__INSTRUCTIONS FOR THE TASK__
All of the records must come back exactly. Please repeat them in full.

__MATERIAL SUPPLIED__
Estimates from a network trained on simulations for real and hypothetical materials (not calculations).

| compound | symmetry | case | theory | remark | result |
|---|---|---|---|---|---|
| triclinic NiNbO₃F | No. 2 | - | ML-r2SCAN and HSE06 | - | static k value 12 |
| orthorhombic Ba₅Ag₂AuO | No. 36 | - | ML-PBEsol | - | formation energy -0.8 eV per atom |
| ZrOs on 4H-SiC(000-1) | - | - | ML-r2SCAN with HSE06 band edges | this method failed a lab check | n-type Schottky barrier height 1.8 eV |
| monoclinic ZrO₂(110) contacted by cubic ZrMo₂(111) | - | - | ML-r2SCAN+rVV10 with HSE06 band edges | this method failed a lab check | n-type Schottky barrier height 1.0 eV |
| amorphous SiO₂–HfO₂ dielectric stack incorporating a layer of Ac–Ge–O with cation fractions of 50% Ac and 50% Ge | - | - | ML-r2SCAN | a learned potential made the glass; this method failed a lab check; the HfO2 is largely crystalline | change in threshold voltage -0.41 V |
| monoclinic Cd₅In₂Sn₅O₁₈ | No. 11 | Cd(In) center, at the defect's most favorable μ limit | ML-r2SCAN with HSE06 band edges | further charges may be stable | ΔHf (EF = E_VBM + Eg/2) 1.4 eV |
| monoclinic Cu₂OF₃ | No. 6 | - | ML-PBEsol+U | - | optical dielectric constant 6.9 |
| HfRh₃ in contact with N-terminated diamond(110) | - | - | ML-r2SCAN with HSE06 band edges | this method failed a lab check | n-type Schottky barrier height 2.6 eV |
| TlMnVCl6 | C2 | - | ML-r2SCAN+U+rVV10 | - | average electron effective mass 5 mₑ |
| film of orthorhombic BeSiN₂(010) on cubic AlP(110) | - | - | ML-r2SCAN+rVV10 with HSE06 band edges | - | valence-band offset (film minus the substrate) -1.8 eV |
| tetragonal GeO₂(110)/cubic MnS(100) | - | - | ML-r2SCAN+rVV10 | this method failed a lab check | interfacial work of separation 0.8 J m⁻² |
| CsGa2P5O16 | Pc | - | ML-r2SCAN | - | formation energy -2.4 eV per atom |
| rhombohedral Zr₃Al₈Ni₃Sn₂Ru₃ | No. 166 | (011̄2) face | an ML model of the study of adsorption in HSE06 (starting from r2SCAN's structures) | - | HSE06 adsorption energy of H₂O -0.9 eV |
| GaAs₀.₁₈₇₅Sb₀.₈₁₂₅/In₀.₅Al₀.₅As₀.₉₃₇₅Sb₀.₀₆₂₅, pseudomorphic on Al₀.₈₁₂₅Ga₀.₁₈₇₅Sb(001) | - | - | ML-HSE06+SOC | this method failed a lab check | conduction-band offset (second layer minus the first layer) 0.0 eV |
| CsRbCdBr4 | P21/m | - | ML-r2SCAN+rVV10 | - | effective hole mass 1.4 mₑ |
| ML HfSe₂ on a HfN(100) electrode | - | - | ML-r2SCAN+rVV10 | - | Wad (unrelaxed) 1.6 J m⁻² |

Estimates from a network trained on simulations

With ML-r2SCAN with HSE06 band edges, we obtain for Cl on O's site in SrCa(CO3)2 (Pmc21) (in the growth that favours it most) (remark: further charges may be stable) a formation energy ΔE_f with the Fermi level at the center of the bandgap of 3.2 eV.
compound, space group, system, method, surface energy [J/m²]
ScV5Ru6, Cmmm, (010) surface, ML-r2SCAN, 2.4
KFe(CO3)2, R3, (0001) surface, ML-r2SCAN+U+rVV10, 0.4
TbSnGe, Cmcm, (151) surface, ML-r2SCAN+rVV10, 1.1
triclinic PtTb6Br10(10-2), No. 2, -, ML-r2SCAN+rVV10, 0.3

__ANSWER BOX__
Estimates from a network trained on simulations for real and hypothetical materials (not calculations).

| compound | symmetry | case | theory | remark | result |
|---|---|---|---|---|---|
| triclinic NiNbO₃F | No. 2 | - | ML-r2SCAN and HSE06 | - | static k value 12 |
| orthorhombic Ba₅Ag₂AuO | No. 36 | - | ML-PBEsol | - | formation energy -0.8 eV per atom |
| ZrOs on 4H-SiC(000-1) | - | - | ML-r2SCAN with HSE06 band edges | this method failed a lab check | n-type Schottky barrier height 1.8 eV |
| monoclinic ZrO₂(110) contacted by cubic ZrMo₂(111) | - | - | ML-r2SCAN+rVV10 with HSE06 band edges | this method failed a lab check | n-type Schottky barrier height 1.0 eV |
| amorphous SiO₂–HfO₂ dielectric stack incorporating a layer of Ac–Ge–O with cation fractions of 50% Ac and 50% Ge | - | - | ML-r2SCAN | a learned potential made the glass; this method failed a lab check; the HfO2 is largely crystalline | change in threshold voltage -0.41 V |
| monoclinic Cd₅In₂Sn₅O₁₈ | No. 11 | Cd(In) center, at the defect's most favorable μ limit | ML-r2SCAN with HSE06 band edges | further charges may be stable | ΔHf (EF = E_VBM + Eg/2) 1.4 eV |
| monoclinic Cu₂OF₃ | No. 6 | - | ML-PBEsol+U | - | optical dielectric constant 6.9 |
| HfRh₃ in contact with N-terminated diamond(110) | - | - | ML-r2SCAN with HSE06 band edges | this method failed a lab check | n-type Schottky barrier height 2.6 eV |
| TlMnVCl6 | C2 | - | ML-r2SCAN+U+rVV10 | - | average electron effective mass 5 mₑ |
| film of orthorhombic BeSiN₂(010) on cubic AlP(110) | - | - | ML-r2SCAN+rVV10 with HSE06 band edges | - | valence-band offset (film minus the substrate) -1.8 eV |
| tetragonal GeO₂(110)/cubic MnS(100) | - | - | ML-r2SCAN+rVV10 | this method failed a lab check | interfacial work of separation 0.8 J m⁻² |
| CsGa2P5O16 | Pc | - | ML-r2SCAN | - | formation energy -2.4 eV per atom |
| rhombohedral Zr₃Al₈Ni₃Sn₂Ru₃ | No. 166 | (011̄2) face | an ML model of the study of adsorption in HSE06 (starting from r2SCAN's structures) | - | HSE06 adsorption energy of H₂O -0.9 eV |
| GaAs₀.₁₈₇₅Sb₀.₈₁₂₅/In₀.₅Al₀.₅As₀.₉₃₇₅Sb₀.₀₆₂₅, pseudomorphic on Al₀.₈₁₂₅Ga₀.₁₈₇₅Sb(001) | - | - | ML-HSE06+SOC | this method failed a lab check | conduction-band offset (second layer minus the first layer) 0.0 eV |
| CsRbCdBr4 | P21/m | - | ML-r2SCAN+rVV10 | - | effective hole mass 1.4 mₑ |
| ML HfSe₂ on a HfN(100) electrode | - | - | ML-r2SCAN+rVV10 | - | Wad (unrelaxed) 1.6 J m⁻² |

Estimates from a network trained on simulations

With ML-r2SCAN with HSE06 band edges, we obtain for Cl on O's site in SrCa(CO3)2 (Pmc21) (in the growth that favours it most) (remark: further charges may be stable) a formation energy ΔE_f with the Fermi level at the center of the bandgap of 3.2 eV.
compound, space group, system, method, surface energy [J/m²]
ScV5Ru6, Cmmm, (010) surface, ML-r2SCAN, 2.4
KFe(CO3)2, R3, (0001) surface, ML-r2SCAN+U+rVV10, 0.4
TbSnGe, Cmcm, (151) surface, ML-r2SCAN+rVV10, 1.1
triclinic PtTb6Br10(10-2), No. 2, -, ML-r2SCAN+rVV10, 0.3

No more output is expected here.